What you have to do
Nothing outside the range is wanted. Repeat exactly the lines below from the one with "Rh 1.343 2.246 7.871" through the one with "Rh 0 5.306 22.244".

Entries provided
####################
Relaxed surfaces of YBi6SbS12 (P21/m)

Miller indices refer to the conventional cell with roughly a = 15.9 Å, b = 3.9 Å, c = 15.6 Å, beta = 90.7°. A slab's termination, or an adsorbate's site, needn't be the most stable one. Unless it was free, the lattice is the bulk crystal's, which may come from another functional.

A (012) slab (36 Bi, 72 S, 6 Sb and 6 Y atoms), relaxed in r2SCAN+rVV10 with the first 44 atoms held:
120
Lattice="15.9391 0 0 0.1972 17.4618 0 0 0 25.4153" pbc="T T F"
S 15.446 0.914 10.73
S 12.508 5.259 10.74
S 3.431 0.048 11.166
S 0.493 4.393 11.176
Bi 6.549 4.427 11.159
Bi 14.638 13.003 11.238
####################
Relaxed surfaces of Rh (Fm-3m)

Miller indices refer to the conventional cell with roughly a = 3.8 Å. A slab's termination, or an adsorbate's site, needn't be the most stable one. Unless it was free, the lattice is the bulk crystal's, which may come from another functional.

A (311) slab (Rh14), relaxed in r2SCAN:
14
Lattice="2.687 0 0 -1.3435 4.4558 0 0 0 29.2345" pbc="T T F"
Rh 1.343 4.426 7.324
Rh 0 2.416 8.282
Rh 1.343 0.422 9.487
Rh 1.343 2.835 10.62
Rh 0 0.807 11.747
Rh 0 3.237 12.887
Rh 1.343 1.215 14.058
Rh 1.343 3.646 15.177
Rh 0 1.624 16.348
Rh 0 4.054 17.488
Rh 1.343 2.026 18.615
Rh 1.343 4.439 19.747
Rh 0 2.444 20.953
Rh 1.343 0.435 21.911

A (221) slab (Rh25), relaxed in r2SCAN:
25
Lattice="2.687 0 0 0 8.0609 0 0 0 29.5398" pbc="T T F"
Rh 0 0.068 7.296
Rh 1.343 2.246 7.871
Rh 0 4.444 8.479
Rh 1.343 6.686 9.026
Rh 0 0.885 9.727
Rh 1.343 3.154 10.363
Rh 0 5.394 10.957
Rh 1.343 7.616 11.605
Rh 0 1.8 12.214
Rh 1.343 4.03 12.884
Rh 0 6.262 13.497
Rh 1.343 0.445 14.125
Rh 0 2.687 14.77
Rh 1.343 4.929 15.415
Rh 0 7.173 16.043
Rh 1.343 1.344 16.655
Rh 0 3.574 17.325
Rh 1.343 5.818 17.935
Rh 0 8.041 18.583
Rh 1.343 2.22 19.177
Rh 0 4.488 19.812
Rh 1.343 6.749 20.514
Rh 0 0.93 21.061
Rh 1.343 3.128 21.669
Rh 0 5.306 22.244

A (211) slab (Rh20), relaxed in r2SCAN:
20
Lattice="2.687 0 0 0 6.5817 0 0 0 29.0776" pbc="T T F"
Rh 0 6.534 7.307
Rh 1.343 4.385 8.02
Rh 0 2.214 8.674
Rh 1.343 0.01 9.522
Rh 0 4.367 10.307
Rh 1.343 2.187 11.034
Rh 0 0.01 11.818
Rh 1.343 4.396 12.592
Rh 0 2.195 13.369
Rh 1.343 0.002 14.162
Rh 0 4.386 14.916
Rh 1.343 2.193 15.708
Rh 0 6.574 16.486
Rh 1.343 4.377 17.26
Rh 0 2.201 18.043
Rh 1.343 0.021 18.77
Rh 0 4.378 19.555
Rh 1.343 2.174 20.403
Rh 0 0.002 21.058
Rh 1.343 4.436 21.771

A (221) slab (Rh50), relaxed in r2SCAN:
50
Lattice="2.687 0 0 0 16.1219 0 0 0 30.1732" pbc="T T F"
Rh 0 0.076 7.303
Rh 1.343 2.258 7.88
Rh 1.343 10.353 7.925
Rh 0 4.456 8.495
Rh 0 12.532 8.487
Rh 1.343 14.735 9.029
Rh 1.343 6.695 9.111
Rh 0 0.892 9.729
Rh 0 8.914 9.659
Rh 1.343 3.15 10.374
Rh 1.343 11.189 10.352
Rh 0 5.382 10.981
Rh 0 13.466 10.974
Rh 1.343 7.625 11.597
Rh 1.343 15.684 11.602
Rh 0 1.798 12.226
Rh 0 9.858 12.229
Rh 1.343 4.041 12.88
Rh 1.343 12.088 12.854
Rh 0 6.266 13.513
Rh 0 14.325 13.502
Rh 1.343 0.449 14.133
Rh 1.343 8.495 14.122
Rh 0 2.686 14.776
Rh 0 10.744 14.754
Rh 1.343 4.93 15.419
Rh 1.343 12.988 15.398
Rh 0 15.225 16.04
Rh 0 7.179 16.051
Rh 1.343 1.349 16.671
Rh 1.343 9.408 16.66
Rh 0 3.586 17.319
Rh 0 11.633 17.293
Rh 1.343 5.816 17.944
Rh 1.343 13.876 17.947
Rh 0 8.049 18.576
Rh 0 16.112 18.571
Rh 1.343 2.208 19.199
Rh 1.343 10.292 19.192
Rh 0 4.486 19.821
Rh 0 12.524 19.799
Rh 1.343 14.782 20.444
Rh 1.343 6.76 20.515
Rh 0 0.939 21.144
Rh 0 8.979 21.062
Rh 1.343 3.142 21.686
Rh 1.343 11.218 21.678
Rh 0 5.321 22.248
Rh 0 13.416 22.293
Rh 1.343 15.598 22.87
####################
Result for this exercise
Rh 1.343 2.246 7.871
Rh 0 4.444 8.479
Rh 1.343 6.686 9.026
Rh 0 0.885 9.727
Rh 1.343 3.154 10.363
Rh 0 5.394 10.957
Rh 1.343 7.616 11.605
Rh 0 1.8 12.214
Rh 1.343 4.03 12.884
Rh 0 6.262 13.497
Rh 1.343 0.445 14.125
Rh 0 2.687 14.77
Rh 1.343 4.929 15.415
Rh 0 7.173 16.043
Rh 1.343 1.344 16.655
Rh 0 3.574 17.325
Rh 1.343 5.818 17.935
Rh 0 8.041 18.583
Rh 1.343 2.22 19.177
Rh 0 4.488 19.812
Rh 1.343 6.749 20.514
Rh 0 0.93 21.061
Rh 1.343 3.128 21.669
Rh 0 5.306 22.244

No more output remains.